Only one stretch of the listing below is wanted: the line with "Formula & Space" and all lines after it. Reproduce that stretch exactly.

*** SUPPLIED DATA Section Begins ***

First-principles data

Formula & Space group & Theory & Density of states within about 0.2 eV of the Fermi energy [states/eV per atom] & Average electron speed at the Fermi level [10⁵ m/s] \\
\hline
Al3 Ti1 & #25 & LAK & 0.598 & 4.939 \\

*** SUPPLIED DATA Section Ends ***

● WRITTEN ANSWER
Formula & Space group & Theory & Density of states within about 0.2 eV of the Fermi energy [states/eV per atom] & Average electron speed at the Fermi level [10⁵ m/s] \\
\hline
Al3 Ti1 & #25 & LAK & 0.598 & 4.939 \\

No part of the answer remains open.